**What to do**.
Beginning with the line below that contains "4. C54 TiSi2(001), 10.7-Å-thick" and ending with the line that contains "9. cubic PdSe2(111), 3.7-Å-thick", copy every line exactly. Copy nothing else.

**Records for this exercise**.
DFT results

Formula, Case, Functional, Remark, Maxwell-averaged electron ionisation rate coefficient ⟨σv⟩ at T_e = 2 eV [m³/s], Maxwell-averaged electron ionisation rate coefficient ⟨σv⟩ at T_e = 3 eV [m³/s], Maxwell-averaged electron ionisation rate coefficient ⟨σv⟩ at T_e = 5 eV [m³/s], Maxwell-averaged electron ionisation rate coefficient ⟨σv⟩ at T_e = 10 eV [m³/s]
gaseous RuCpMe, name: (cyclopentadienyl)(methyl)ruthenium, binary-encounter-Bethe (BEB) theory on Hartree-Fock orbitals with an ωB97M-V threshold, not checked against measurements; Hartree-Fock's electronic state may differ from DFT's, 1.1e-15, 6.5e-15, 3.4e-14, 1.5e-13
gaseous CrI, name: chromium monoiodide, binary-encounter-Bethe (BEB) theory on Hartree-Fock orbitals with an ωB97M-V threshold, not checked against measurements; its ionization threshold is unsure; Hartree-Fock's electronic state may differ from DFT's, 8.5e-16, 5.1e-15, 2.5e-14, 9.6e-14
gaseous BeMe, name: methylberyllium, binary-encounter-Bethe (BEB) theory on Hartree-Fock orbitals with an ωB97M-V threshold, not checked against measurements, 4.8e-16, 2.6e-15, 1.2e-14, 4.9e-14
gaseous SiI(OMe)2, name: iododimethoxosilicon, binary-encounter-Bethe (BEB) theory on Hartree-Fock orbitals with an ωB97M-V threshold, not checked against measurements, 6.8e-16, 4.4e-15, 2.5e-14, 1.2e-13
gaseous FeCl2(CO)4, name: tetracarbonyldichloroiron, binary-encounter-Bethe (BEB) theory on Hartree-Fock orbitals with an ωB97M-V threshold, not checked against measurements; Hartree-Fock's electronic state may differ from DFT's, 8.3e-16, 5.5e-15, 3e-14, 1.4e-13
gaseous GaOBr, name: bromooxogallium, binary-encounter-Bethe (BEB) theory on Hartree-Fock orbitals with an ωB97M-V threshold, not checked against measurements, 2.1e-16, 1.8e-15, 1.2e-14, 5.9e-14
gaseous VMe3, name: trimethylvanadium, binary-encounter-Bethe (BEB) theory on Hartree-Fock orbitals with an ωB97M-V threshold, not checked against measurements; Hartree-Fock's electronic state may differ from DFT's, 5.6e-16, 3.7e-15, 2.1e-14, 1e-13
gaseous Si(OH)2(OMe)2, name: dihydroxydimethoxysilane, binary-encounter-Bethe (BEB) theory on Hartree-Fock orbitals with an ωB97M-V threshold, not checked against measurements, 1.2e-16, 1.3e-15, 1.1e-14, 7.4e-14
gaseous HfCl3(NH3), name: amminetrichlorohafnium, binary-encounter-Bethe (BEB) theory on Hartree-Fock orbitals with an ωB97M-V threshold, not checked against measurements; Hartree-Fock's electronic state may differ from DFT's, 7.5e-16, 4.5e-15, 2.6e-14, 1.2e-13
gaseous CHClBr, name: bromochloromethyl radical, binary-encounter-Bethe (BEB) theory on Hartree-Fock orbitals with an ωB97M-V threshold, not checked against measurements, 2.9e-16, 2.2e-15, 1.3e-14, 6.7e-14
gaseous RhCl(PF3), name: chloro(trifluorophosphine)rhodium, binary-encounter-Bethe (BEB) theory on Hartree-Fock orbitals with an ωB97M-V threshold, not checked against measurements; Hartree-Fock's electronic state may differ from DFT's; a ground state's spin is unsure, 2.9e-16, 2.4e-15, 1.5e-14, 8.1e-14
gaseous Ru(OMe)3, name: trimethoxoruthenium, binary-encounter-Bethe (BEB) theory on Hartree-Fock orbitals with an ωB97M-V threshold, not checked against measurements; its ionization threshold is unsure; Hartree-Fock's electronic state may differ from DFT's, 3e-16, 2.5e-15, 1.8e-14, 1e-13
gaseous CdBr2, name: cadmium dibromide, binary-encounter-Bethe (BEB) theory on Hartree-Fock orbitals with an ωB97M-V threshold, not checked against measurements, 3.7e-16, 3.1e-15, 2e-14, 9.4e-14
gaseous Fe(chd)(CO)2, "name: dicarbonyl(1,3-cyclohexadiene)iron", binary-encounter-Bethe (BEB) theory on Hartree-Fock orbitals with an ωB97M-V threshold, not checked against measurements; its ionization threshold is unsure; Hartree-Fock's electronic state may differ from DFT's; a ground state's spin is unsure, 8.5e-16, 5e-15, 2.7e-14, 1.4e-13
gaseous HfBr(NMe2), name: bromo(dimethylamido)hafnium, binary-encounter-Bethe (BEB) theory on Hartree-Fock orbitals with an ωB97M-V threshold, not checked against measurements; Hartree-Fock's electronic state may differ from DFT's; the spin-orbit correction may lower a closed shell slightly too much, 1.6e-15, 8.1e-15, 3.6e-14, 1.5e-13
gaseous Ir(CO)4, name: tetracarbonyliridium, binary-encounter-Bethe (BEB) theory on Hartree-Fock orbitals with an ωB97M-V threshold, not checked against measurements; Hartree-Fock's electronic state may differ from DFT's, 5.1e-16, 3e-15, 1.7e-14, 8.7e-14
Computed values

1. tetragonal CuO(101) (P42/mmc, #131), 10.1-Å-thick slab: optB86b-vdW density of electronic states g(E) within roughly 0.2 eV on either side of the Fermi level 0.600 states/eV per atom
2. ZrMoIr2Si2 (Pmc21), (010) surface, 14.5 Å film: DFT (LDA) density of electronic states g(E) within roughly 0.2 eV on either side of the Fermi level 0.709 states/eV per atom
3. hexagonal ordered CrAs0.5Sb0.5(11-20) (P-6m2, #187), 5.7-Å-thick slab: DFT (PBE) density of electronic states g(E) within roughly 0.2 eV on either side of the Fermi level 0.556 states/eV per atom, electron spin polarization in an energy window around EF 55.47 %, max. atomic spin moment ms 3.263 μ_B
4. C54 TiSi2(001), 10.7-Å-thick slab: WC density of electronic states g(E) within roughly 0.2 eV on either side of the Fermi level 0.581 states/eV per atom
5. Fe4Co (C2/m), (100) surface, 11.4 Å film: DFT (PBEsol) (remark: doubtful) density of electronic states g(E) within roughly 0.2 eV on either side of the Fermi level 0.732 states/eV per atom
6. orthorhombic Ti2WGe6(001) (C222, #21), 6.7-Å-thick slab: DFT (PBEsol) density of electronic states g(E) within roughly 0.2 eV on either side of the Fermi level 0.921 states/eV per atom
7. TaCrC2 (P-6m2): PW91 density of electronic states g(E) within roughly 0.2 eV on either side of the Fermi level 0.677 states/eV per atom, mean Fermi speed 3.490 10⁵ m/s
8. trigonal In2GaTe2Se(11-20) (P3m1, #156), 4.2-Å-thick slab: revPBE density of electronic states g(E) within roughly 0.2 eV on either side of the Fermi level 0.289 states/eV per atom
9. cubic PdSe2(111), 3.7-Å-thick slab: DFT (r2SCAN) density of electronic states g(E) within roughly 0.2 eV on either side of the Fermi level 0.528 states/eV per atom
10. trigonal ordered Ga0.25Al0.75As (P-3m1, #164): DFT (r2SCAN) density of electronic states g(E) within roughly 0.2 eV on either side of the Fermi level 0.247 states/eV per atom
11. rhombohedral CuZnAsBr (R3m, #160): PBE+D3(BJ) density of electronic states g(E) within roughly 0.2 eV on either side of the Fermi level 0.247 states/eV per atom, mean Fermi speed 6.752 10⁵ m/s
12. MoIr (P-6m2), (11-20) surface, 6.9 Å film: DFT (PBEsol) density of electronic states g(E) within roughly 0.2 eV on either side of the Fermi level 1.128 states/eV per atom
13. orthorhombic Fe3Co2Ni(100) (Cmmm, #65), 5.7-Å-thick slab: DFT (PBEsol) density of electronic states g(E) within roughly 0.2 eV on either side of the Fermi level 1.004 states/eV per atom, electron spin polarization in an energy window around EF -64.14 %, max. atomic spin moment ms 2.887 μ_B
14. trigonal CoI2 (P-3m1, #164), two-dimensional structure, 4L: rev-vdW-DF2 density of electronic states g(E) within roughly 0.2 eV on either side of the Fermi level 0.841 states/eV per atom, electron spin polarization in an energy window around EF 97.72 %, max. atomic spin moment ms 0.906 μ_B
15. B27 TiSi(010), 7.3-Å-thick slab: DFT (PBE) density of electronic states g(E) within roughly 0.2 eV on either side of the Fermi level 0.676 states/eV per atom
16. Rh, (111) slab, approximately 11 Å thick, with Au on the outermost Rh sites: DFT (LDA) density of electronic states g(E) within roughly 0.2 eV on either side of the Fermi level 1.149 states/eV per atom
17. monoclinic VMoH(010) (Cm, #8), 6.3-Å-thick slab: DFT (PBEsol) density of electronic states g(E) within roughly 0.2 eV on either side of the Fermi level 0.714 states/eV per atom
18. monoclinic B2NAs(010) (C2/m, #12), 3.9-Å-thick slab: DFT (PBE) density of electronic states g(E) within roughly 0.2 eV on either side of the Fermi level 0.182 states/eV per atom
19. tetragonal TaVRu2(110) (P4/mmm, #123), 8.3-Å-thick slab: DFT (PBEsol) density of electronic states g(E) within roughly 0.2 eV on either side of the Fermi level 1.098 states/eV per atom
20. IrGe, (001) film, about 9 Å thick: DFT (LDA) density of electronic states g(E) within roughly 0.2 eV on either side of the Fermi level 0.435 states/eV per atom
21. Ag2CuAl2, (001) film, about 9 Å thick ({110} on the underlying tetragonal axes): DFT (r2SCAN) density of electronic states g(E) within roughly 0.2 eV on either side of the Fermi level 0.286 states/eV per atom
22. orthorhombic TiVO4 (Cmmm, #65): RPBE density of electronic states g(E) within roughly 0.2 eV on either side of the Fermi level 0.466 states/eV per atom, electron spin polarization in an energy window around EF 99.90 %, max. atomic spin moment ms 0.927 μ_B
23. orthorhombic AuCu2Sn(001) (Cmcm, #63), 6.6-Å-thick slab: PBE+D3(BJ) density of electronic states g(E) within roughly 0.2 eV on either side of the Fermi level 0.377 states/eV per atom
24. monoclinic CoNiAl2(001) (P21, #4), 13.7-Å-thick slab: DFT (PBE) density of electronic states g(E) within roughly 0.2 eV on either side of the Fermi level 0.689 states/eV per atom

**Answer to the exercise**.
4. C54 TiSi2(001), 10.7-Å-thick slab: WC density of electronic states g(E) within roughly 0.2 eV on either side of the Fermi level 0.581 states/eV per atom
5. Fe4Co (C2/m), (100) surface, 11.4 Å film: DFT (PBEsol) (remark: doubtful) density of electronic states g(E) within roughly 0.2 eV on either side of the Fermi level 0.732 states/eV per atom
6. orthorhombic Ti2WGe6(001) (C222, #21), 6.7-Å-thick slab: DFT (PBEsol) density of electronic states g(E) within roughly 0.2 eV on either side of the Fermi level 0.921 states/eV per atom
7. TaCrC2 (P-6m2): PW91 density of electronic states g(E) within roughly 0.2 eV on either side of the Fermi level 0.677 states/eV per atom, mean Fermi speed 3.490 10⁵ m/s
8. trigonal In2GaTe2Se(11-20) (P3m1, #156), 4.2-Å-thick slab: revPBE density of electronic states g(E) within roughly 0.2 eV on either side of the Fermi level 0.289 states/eV per atom
9. cubic PdSe2(111), 3.7-Å-thick slab: DFT (r2SCAN) density of electronic states g(E) within roughly 0.2 eV on either side of the Fermi level 0.528 states/eV per atom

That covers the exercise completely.